● **Work instructions**:
Copy, exactly and without additions, every line in the records below from the one holding "O 4.143 0.047 23.081" through the one holding "O 3.231 1.866 24.545", both ends included.
The records START
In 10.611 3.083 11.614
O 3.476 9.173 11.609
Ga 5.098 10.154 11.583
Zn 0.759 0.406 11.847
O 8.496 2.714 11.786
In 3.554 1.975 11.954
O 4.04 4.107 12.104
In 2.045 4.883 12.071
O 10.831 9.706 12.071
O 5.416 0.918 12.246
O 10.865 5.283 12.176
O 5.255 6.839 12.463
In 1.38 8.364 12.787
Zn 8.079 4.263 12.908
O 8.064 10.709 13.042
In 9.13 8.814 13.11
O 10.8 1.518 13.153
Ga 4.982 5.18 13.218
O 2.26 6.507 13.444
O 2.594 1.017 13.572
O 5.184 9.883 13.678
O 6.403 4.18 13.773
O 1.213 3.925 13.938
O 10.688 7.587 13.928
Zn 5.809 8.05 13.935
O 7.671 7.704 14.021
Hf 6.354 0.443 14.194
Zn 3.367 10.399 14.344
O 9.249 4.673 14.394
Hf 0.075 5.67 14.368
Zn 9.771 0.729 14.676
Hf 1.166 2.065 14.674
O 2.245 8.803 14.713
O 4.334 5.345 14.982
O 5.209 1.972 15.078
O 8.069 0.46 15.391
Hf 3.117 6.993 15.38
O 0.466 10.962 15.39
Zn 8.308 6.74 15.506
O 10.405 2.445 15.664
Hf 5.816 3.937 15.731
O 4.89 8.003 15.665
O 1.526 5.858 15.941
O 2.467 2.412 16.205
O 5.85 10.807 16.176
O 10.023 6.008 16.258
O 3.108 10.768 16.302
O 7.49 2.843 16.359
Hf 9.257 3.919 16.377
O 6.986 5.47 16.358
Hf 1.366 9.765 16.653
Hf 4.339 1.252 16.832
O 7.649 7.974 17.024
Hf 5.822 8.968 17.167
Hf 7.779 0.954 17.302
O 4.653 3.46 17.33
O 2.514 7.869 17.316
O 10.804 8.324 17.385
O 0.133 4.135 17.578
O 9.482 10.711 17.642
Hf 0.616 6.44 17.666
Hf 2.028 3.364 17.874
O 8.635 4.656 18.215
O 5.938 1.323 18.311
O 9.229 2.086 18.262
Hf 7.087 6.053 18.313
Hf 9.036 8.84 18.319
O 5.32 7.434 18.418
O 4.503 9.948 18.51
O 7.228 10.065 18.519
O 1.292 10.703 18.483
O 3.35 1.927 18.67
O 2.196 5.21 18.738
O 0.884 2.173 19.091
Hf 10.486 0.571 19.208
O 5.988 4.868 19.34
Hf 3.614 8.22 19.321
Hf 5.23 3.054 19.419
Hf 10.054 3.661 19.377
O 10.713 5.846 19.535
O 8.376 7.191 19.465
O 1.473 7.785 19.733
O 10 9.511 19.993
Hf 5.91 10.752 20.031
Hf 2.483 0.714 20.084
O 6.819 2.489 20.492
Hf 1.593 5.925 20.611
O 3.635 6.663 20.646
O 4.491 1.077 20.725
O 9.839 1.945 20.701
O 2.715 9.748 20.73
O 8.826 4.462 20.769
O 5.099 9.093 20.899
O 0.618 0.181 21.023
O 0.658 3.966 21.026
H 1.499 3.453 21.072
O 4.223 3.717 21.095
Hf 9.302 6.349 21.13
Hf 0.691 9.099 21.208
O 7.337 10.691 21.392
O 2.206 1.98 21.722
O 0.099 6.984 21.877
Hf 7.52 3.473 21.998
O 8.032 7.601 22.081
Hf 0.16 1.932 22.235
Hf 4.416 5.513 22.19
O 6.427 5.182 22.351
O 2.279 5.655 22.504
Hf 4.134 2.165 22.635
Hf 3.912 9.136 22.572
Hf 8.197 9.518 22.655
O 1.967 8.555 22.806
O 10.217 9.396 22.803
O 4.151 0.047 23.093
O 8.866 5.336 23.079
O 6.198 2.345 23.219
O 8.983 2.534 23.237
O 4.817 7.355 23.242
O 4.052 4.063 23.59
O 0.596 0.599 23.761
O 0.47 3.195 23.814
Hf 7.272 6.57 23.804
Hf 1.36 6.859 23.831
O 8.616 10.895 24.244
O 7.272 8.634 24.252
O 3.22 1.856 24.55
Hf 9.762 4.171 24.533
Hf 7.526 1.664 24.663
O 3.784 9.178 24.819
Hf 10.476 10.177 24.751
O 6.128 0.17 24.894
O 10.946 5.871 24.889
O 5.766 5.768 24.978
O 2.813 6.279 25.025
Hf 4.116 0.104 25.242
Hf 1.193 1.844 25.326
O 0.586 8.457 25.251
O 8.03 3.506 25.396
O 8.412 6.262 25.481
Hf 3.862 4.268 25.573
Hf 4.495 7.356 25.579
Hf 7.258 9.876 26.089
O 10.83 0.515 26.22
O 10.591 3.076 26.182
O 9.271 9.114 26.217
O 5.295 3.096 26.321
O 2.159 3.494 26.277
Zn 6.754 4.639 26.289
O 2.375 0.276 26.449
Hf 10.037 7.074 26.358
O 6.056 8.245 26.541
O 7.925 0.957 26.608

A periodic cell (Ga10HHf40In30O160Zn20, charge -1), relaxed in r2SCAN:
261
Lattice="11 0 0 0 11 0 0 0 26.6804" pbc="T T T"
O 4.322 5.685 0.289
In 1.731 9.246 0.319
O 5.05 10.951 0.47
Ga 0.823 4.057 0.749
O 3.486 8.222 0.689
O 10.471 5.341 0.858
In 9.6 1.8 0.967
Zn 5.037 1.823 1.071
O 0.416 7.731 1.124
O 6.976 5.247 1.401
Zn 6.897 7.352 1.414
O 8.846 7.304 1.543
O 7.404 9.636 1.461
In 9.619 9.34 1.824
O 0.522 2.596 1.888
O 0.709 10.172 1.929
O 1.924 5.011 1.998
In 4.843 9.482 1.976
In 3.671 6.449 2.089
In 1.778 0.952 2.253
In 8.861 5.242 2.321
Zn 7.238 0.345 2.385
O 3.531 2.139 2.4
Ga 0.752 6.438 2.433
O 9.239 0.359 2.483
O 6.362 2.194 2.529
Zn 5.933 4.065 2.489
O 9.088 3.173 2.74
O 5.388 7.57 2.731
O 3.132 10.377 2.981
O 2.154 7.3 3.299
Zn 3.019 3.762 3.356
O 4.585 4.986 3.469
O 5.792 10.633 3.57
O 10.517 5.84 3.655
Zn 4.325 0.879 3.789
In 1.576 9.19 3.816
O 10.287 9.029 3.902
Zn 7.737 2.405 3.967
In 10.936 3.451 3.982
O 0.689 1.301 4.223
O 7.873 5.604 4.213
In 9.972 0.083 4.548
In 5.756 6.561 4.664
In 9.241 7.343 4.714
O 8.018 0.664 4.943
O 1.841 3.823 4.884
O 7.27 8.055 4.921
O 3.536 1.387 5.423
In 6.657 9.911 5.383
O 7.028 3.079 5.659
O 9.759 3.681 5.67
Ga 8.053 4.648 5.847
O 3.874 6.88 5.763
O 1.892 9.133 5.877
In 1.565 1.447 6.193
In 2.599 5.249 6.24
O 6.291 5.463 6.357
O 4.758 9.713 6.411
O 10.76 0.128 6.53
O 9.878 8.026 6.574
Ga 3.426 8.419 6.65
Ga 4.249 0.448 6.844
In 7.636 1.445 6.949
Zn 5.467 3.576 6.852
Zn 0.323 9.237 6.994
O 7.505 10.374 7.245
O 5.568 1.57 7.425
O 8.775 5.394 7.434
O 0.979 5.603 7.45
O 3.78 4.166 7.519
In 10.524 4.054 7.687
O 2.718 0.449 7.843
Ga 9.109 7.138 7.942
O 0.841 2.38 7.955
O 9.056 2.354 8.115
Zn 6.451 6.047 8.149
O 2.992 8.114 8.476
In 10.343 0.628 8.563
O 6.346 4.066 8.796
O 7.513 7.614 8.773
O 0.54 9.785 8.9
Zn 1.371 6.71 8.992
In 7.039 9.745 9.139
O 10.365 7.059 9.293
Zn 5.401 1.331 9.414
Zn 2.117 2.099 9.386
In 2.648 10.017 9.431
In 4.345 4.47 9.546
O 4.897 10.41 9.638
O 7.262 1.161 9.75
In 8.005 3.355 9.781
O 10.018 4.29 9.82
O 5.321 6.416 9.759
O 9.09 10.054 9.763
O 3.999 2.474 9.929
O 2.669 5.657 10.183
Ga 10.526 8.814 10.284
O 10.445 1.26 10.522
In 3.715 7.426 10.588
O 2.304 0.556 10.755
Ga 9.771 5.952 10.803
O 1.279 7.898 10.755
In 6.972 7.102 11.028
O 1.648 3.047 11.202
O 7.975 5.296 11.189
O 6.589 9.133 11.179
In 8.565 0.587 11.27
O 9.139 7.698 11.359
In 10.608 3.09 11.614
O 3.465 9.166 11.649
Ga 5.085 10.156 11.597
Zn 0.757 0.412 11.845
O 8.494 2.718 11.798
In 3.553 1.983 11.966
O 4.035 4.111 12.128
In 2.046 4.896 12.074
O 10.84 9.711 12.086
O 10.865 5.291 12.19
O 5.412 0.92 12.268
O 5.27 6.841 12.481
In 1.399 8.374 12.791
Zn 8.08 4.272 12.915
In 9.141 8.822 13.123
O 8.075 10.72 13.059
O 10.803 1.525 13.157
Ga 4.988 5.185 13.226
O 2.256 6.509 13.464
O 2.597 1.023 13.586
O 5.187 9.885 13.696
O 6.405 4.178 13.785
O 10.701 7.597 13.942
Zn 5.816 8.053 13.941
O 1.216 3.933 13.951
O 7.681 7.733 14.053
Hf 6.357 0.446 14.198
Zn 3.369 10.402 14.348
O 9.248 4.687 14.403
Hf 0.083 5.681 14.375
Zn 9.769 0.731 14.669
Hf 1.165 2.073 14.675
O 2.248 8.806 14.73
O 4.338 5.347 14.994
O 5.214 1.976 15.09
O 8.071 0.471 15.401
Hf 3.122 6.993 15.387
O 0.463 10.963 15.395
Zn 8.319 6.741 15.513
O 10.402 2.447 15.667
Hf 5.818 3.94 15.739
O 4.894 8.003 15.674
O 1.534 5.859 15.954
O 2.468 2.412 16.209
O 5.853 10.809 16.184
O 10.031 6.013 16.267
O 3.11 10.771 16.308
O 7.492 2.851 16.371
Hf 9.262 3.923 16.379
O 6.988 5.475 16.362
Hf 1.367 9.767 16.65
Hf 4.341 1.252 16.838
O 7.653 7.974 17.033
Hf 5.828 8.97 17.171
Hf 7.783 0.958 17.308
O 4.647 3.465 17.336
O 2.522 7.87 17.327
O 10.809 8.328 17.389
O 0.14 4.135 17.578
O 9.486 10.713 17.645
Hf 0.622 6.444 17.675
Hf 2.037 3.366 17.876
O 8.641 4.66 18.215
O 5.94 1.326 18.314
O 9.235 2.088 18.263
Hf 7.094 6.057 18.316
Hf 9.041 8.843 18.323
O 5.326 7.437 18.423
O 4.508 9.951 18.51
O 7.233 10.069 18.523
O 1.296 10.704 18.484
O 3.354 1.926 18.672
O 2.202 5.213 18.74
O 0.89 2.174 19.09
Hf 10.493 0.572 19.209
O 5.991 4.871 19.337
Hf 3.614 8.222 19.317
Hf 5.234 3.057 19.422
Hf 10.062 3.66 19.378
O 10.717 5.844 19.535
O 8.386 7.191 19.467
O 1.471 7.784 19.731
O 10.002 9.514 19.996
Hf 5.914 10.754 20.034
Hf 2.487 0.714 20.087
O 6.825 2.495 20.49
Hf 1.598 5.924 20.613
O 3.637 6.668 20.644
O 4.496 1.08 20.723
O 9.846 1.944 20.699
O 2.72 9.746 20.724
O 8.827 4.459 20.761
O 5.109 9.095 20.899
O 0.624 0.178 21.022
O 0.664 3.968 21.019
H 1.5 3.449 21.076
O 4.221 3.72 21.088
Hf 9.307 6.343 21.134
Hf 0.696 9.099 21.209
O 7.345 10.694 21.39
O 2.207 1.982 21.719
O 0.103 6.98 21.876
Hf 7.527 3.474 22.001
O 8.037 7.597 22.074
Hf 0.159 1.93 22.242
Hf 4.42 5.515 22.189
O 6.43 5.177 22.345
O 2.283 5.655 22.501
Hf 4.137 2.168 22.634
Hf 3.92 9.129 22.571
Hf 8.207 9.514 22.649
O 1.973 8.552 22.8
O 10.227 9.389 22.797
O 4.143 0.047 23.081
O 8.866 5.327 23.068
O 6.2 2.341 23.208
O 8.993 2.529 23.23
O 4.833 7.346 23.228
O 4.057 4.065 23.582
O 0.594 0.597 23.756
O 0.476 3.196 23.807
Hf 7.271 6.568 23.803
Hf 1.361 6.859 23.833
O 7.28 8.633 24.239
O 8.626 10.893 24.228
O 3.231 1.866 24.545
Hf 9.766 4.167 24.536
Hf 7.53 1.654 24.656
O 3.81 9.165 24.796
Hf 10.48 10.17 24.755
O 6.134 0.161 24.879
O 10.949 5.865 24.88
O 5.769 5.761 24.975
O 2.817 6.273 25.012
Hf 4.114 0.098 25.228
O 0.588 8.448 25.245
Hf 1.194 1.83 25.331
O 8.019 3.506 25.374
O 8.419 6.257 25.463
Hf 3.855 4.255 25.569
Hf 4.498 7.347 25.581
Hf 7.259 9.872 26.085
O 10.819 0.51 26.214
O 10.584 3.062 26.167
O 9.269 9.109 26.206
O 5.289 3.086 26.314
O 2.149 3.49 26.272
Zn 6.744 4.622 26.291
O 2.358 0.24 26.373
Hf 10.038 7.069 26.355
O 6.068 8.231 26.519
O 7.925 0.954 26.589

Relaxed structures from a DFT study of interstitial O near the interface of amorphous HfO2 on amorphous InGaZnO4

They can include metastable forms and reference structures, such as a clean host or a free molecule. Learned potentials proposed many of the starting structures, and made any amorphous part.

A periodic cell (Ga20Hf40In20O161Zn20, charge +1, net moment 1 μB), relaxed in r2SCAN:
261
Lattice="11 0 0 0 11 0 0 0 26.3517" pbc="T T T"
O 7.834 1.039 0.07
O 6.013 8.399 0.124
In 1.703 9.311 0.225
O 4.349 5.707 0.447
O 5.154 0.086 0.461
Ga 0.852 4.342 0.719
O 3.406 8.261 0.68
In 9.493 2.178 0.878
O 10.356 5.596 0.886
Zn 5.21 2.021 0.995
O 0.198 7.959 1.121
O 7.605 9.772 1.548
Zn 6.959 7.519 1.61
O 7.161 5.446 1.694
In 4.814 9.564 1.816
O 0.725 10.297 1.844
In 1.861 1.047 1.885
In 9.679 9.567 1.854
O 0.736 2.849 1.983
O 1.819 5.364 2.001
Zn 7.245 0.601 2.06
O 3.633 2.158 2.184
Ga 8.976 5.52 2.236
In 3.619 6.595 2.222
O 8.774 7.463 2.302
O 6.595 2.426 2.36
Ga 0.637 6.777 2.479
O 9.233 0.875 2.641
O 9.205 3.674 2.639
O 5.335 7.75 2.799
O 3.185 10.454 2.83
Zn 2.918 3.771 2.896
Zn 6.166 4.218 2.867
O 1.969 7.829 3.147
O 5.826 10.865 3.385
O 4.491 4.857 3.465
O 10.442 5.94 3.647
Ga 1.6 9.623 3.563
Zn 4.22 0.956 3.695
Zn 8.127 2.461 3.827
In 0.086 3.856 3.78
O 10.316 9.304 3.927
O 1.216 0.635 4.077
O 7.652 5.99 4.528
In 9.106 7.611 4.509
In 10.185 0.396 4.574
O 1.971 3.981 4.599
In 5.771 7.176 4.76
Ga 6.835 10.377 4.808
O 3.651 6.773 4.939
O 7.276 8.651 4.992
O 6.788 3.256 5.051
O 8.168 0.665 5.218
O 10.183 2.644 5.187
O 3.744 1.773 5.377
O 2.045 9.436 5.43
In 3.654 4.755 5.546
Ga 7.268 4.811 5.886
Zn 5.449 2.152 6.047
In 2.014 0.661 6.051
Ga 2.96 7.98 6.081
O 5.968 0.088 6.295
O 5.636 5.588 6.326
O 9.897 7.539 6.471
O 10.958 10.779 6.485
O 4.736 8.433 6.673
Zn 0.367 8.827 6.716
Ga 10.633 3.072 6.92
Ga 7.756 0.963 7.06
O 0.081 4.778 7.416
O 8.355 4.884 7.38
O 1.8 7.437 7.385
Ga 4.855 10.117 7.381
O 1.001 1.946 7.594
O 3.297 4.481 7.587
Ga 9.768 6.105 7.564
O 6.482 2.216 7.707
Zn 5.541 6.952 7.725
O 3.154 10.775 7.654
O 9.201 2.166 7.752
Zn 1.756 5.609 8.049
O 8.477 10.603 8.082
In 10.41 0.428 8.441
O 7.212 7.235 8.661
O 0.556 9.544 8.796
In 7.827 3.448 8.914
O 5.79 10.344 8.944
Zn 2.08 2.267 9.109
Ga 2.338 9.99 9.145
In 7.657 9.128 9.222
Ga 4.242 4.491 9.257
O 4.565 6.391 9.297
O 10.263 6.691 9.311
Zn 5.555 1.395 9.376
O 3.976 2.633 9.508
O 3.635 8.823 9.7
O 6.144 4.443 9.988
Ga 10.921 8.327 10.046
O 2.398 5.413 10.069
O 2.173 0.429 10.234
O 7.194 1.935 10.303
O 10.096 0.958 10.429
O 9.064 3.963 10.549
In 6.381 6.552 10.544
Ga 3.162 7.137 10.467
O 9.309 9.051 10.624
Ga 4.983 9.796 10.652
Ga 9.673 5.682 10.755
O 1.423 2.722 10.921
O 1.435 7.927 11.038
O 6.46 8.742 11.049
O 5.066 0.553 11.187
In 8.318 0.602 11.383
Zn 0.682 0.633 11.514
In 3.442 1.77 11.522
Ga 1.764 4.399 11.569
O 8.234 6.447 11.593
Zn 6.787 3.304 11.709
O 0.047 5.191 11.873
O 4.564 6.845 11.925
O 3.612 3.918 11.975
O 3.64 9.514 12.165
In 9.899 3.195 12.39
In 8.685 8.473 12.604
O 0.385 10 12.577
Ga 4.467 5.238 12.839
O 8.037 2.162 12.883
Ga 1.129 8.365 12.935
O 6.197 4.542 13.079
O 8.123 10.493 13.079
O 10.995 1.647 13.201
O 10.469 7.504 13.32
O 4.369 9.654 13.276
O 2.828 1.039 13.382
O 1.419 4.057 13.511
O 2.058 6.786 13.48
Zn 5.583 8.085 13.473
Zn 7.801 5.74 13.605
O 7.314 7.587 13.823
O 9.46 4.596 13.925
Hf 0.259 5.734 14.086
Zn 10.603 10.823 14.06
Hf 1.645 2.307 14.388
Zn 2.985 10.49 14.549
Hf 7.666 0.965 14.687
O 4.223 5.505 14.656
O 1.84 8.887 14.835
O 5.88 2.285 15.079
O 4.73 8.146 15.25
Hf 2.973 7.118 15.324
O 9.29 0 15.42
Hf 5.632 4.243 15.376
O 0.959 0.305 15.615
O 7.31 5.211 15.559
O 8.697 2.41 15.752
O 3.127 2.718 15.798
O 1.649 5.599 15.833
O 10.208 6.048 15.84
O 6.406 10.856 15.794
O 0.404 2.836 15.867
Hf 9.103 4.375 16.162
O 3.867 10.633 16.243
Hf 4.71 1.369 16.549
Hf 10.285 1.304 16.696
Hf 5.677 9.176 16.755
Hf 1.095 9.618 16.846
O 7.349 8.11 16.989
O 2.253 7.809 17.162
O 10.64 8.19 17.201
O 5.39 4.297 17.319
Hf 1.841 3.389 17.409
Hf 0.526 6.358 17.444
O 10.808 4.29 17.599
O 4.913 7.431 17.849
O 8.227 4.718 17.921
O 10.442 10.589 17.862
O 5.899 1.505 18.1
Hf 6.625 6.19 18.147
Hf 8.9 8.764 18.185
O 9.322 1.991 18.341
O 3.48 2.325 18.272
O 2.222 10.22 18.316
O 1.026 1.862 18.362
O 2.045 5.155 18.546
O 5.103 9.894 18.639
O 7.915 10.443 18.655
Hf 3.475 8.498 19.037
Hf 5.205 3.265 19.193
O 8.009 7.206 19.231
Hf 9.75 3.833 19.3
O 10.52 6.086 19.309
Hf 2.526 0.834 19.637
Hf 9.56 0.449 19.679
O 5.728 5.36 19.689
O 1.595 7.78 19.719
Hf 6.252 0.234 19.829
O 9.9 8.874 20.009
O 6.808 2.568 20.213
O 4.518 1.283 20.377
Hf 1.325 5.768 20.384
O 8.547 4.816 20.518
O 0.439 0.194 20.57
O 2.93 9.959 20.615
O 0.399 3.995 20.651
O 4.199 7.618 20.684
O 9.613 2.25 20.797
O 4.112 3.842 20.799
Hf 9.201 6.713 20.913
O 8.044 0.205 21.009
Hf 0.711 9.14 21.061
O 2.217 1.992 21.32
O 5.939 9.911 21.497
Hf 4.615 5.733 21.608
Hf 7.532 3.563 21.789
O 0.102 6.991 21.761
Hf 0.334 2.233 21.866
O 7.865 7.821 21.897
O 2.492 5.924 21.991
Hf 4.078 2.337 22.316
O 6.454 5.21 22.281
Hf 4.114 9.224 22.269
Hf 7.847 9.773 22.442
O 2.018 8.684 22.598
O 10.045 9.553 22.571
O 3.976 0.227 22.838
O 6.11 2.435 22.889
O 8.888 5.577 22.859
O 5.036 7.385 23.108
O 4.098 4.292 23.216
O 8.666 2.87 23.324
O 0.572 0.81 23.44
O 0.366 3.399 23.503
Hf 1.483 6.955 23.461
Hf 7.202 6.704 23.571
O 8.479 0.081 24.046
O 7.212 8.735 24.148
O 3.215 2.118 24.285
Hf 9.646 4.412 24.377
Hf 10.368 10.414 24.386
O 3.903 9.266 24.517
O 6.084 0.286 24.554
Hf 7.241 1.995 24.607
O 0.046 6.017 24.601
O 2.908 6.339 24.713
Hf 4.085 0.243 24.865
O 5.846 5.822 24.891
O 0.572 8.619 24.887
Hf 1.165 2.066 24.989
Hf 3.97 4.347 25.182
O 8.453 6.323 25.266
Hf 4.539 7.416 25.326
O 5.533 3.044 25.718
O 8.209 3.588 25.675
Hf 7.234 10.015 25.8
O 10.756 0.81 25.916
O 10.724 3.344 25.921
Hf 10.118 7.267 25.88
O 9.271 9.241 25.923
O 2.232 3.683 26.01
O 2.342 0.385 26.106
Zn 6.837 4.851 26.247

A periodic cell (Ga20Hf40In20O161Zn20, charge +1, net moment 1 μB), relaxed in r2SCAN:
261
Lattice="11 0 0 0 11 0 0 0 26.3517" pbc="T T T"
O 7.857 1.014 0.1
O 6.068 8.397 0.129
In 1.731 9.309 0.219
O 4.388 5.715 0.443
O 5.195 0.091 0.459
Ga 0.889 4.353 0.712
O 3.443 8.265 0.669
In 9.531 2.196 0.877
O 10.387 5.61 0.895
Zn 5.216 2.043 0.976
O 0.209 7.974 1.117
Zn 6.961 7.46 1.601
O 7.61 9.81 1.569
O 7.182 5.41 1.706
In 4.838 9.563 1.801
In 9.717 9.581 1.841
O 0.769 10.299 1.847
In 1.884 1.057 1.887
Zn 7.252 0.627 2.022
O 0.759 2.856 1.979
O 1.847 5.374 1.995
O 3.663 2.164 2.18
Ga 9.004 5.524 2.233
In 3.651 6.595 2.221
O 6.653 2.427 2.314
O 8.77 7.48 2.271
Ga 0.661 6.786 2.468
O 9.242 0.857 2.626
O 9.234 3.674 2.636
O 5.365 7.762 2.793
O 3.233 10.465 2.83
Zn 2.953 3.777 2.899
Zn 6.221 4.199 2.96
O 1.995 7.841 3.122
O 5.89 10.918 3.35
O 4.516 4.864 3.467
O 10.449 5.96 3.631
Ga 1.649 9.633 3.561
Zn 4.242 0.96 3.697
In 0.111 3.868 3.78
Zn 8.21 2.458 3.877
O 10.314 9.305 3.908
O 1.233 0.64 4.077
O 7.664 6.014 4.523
The records END
● **Result of the exercise**:
O 4.143 0.047 23.081
O 8.866 5.327 23.068
O 6.2 2.341 23.208
O 8.993 2.529 23.23
O 4.833 7.346 23.228
O 4.057 4.065 23.582
O 0.594 0.597 23.756
O 0.476 3.196 23.807
Hf 7.271 6.568 23.803
Hf 1.361 6.859 23.833
O 7.28 8.633 24.239
O 8.626 10.893 24.228
O 3.231 1.866 24.545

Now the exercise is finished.